WHAT THE TASK REQUIRES =>
Write out every line below that contains "Pnma".

[Saved data entries]
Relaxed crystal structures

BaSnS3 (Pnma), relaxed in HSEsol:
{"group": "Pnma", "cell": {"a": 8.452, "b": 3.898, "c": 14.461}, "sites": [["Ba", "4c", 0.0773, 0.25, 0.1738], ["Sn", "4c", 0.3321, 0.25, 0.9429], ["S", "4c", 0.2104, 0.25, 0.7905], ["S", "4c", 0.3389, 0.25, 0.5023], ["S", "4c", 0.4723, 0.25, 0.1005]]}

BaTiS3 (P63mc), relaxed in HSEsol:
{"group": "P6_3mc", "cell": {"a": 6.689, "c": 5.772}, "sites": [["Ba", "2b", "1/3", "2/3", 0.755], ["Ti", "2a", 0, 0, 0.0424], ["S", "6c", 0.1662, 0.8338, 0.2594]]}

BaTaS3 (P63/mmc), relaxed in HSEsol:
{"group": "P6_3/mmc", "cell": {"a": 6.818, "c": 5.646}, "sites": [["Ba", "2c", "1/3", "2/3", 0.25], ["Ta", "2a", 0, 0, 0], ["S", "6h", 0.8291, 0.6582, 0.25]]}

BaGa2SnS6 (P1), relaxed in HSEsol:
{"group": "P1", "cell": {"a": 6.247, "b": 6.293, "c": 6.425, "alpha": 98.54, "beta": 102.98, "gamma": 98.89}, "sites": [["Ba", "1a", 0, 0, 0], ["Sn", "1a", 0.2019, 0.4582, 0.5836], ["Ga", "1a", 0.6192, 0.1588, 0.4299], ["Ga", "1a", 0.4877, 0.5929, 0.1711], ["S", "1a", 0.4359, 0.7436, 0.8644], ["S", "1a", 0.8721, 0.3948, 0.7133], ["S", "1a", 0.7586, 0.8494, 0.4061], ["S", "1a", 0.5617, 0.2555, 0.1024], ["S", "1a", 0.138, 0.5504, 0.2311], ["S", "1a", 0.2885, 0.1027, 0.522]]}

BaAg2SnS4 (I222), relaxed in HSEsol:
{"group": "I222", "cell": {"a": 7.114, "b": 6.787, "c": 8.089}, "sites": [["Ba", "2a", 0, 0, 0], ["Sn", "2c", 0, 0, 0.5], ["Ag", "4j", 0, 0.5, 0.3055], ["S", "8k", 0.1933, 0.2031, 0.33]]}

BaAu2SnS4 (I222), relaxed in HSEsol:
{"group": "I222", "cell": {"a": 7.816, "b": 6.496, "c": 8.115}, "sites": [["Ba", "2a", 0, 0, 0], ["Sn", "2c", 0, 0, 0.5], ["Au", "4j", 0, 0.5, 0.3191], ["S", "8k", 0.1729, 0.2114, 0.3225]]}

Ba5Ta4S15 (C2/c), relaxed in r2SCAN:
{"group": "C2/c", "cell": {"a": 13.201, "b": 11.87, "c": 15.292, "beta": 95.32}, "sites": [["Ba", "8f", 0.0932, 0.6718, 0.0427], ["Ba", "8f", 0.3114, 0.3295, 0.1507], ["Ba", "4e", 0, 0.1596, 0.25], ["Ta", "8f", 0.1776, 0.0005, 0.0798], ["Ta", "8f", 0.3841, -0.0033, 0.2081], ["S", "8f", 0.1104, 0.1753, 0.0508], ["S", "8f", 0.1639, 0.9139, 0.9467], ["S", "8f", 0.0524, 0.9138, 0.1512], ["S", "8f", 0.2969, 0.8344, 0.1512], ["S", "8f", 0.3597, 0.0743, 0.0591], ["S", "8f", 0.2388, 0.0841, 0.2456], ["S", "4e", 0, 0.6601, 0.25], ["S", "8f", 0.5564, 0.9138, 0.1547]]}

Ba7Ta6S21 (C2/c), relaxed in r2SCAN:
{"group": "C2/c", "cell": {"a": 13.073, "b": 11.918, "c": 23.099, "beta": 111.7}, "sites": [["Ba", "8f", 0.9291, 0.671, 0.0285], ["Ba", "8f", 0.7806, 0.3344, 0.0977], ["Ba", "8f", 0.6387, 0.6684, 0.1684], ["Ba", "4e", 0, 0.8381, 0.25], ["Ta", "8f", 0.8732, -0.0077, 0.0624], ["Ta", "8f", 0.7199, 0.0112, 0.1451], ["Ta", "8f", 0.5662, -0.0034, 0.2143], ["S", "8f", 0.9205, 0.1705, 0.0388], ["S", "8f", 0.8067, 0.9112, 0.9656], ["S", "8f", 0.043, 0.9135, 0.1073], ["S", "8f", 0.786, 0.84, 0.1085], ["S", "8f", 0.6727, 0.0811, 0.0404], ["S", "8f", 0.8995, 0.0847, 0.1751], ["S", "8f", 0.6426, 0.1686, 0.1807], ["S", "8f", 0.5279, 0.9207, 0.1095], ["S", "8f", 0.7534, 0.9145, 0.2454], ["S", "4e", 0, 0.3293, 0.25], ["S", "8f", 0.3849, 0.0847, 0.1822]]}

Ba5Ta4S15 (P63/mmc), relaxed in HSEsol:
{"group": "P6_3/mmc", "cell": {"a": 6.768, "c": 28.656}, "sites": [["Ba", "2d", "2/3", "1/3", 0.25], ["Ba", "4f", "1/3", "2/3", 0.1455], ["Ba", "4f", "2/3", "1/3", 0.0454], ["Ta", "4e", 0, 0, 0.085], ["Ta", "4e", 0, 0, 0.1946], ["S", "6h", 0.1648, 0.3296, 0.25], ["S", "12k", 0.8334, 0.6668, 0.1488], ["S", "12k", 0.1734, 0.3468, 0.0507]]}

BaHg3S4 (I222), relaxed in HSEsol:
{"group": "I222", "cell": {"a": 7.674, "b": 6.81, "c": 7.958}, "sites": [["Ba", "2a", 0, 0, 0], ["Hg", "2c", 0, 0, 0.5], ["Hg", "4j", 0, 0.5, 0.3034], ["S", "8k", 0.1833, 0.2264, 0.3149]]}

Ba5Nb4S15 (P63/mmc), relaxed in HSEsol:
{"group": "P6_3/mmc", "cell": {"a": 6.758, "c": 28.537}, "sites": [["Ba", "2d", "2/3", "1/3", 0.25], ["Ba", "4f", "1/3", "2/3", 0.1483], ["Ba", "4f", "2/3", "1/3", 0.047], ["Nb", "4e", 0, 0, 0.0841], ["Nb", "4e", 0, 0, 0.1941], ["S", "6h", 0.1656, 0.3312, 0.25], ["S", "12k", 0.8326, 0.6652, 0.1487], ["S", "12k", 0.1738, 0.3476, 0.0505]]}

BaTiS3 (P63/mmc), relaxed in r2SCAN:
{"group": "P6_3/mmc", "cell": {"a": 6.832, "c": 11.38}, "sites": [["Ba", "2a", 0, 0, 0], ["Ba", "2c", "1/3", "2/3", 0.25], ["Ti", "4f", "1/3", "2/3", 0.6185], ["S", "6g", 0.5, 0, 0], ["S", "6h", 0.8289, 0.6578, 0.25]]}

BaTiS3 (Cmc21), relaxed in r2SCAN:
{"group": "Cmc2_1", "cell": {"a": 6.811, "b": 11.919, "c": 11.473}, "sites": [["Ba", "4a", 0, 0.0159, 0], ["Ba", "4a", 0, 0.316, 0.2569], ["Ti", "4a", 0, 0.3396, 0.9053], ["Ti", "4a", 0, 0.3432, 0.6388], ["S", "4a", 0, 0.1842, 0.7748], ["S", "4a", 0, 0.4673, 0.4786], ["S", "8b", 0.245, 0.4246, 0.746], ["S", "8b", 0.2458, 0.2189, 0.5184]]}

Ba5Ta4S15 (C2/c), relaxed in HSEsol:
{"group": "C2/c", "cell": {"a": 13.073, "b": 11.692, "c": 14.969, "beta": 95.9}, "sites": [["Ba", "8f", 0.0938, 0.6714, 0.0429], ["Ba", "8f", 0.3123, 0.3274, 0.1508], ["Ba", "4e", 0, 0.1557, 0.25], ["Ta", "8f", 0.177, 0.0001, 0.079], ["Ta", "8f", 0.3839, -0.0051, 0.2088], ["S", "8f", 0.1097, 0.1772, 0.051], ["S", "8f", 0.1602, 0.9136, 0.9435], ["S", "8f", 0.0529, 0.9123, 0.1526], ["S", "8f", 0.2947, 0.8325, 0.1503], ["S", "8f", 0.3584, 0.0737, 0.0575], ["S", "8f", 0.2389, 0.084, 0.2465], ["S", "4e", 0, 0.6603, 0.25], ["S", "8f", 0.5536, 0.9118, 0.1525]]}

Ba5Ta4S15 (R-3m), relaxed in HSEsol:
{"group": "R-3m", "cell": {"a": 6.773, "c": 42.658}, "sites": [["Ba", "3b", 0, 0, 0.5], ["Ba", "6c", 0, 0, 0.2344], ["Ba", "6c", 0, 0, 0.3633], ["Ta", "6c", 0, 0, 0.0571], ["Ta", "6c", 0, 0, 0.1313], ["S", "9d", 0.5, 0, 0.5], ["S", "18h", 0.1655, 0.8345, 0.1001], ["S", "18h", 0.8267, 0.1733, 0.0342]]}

OUTPUT OF THE EXERCISE =>
BaSnS3 (Pnma), relaxed in HSEsol:
{"group": "Pnma", "cell": {"a": 8.452, "b": 3.898, "c": 14.461}, "sites": [["Ba", "4c", 0.0773, 0.25, 0.1738], ["Sn", "4c", 0.3321, 0.25, 0.9429], ["S", "4c", 0.2104, 0.25, 0.7905], ["S", "4c", 0.3389, 0.25, 0.5023], ["S", "4c", 0.4723, 0.25, 0.1005]]}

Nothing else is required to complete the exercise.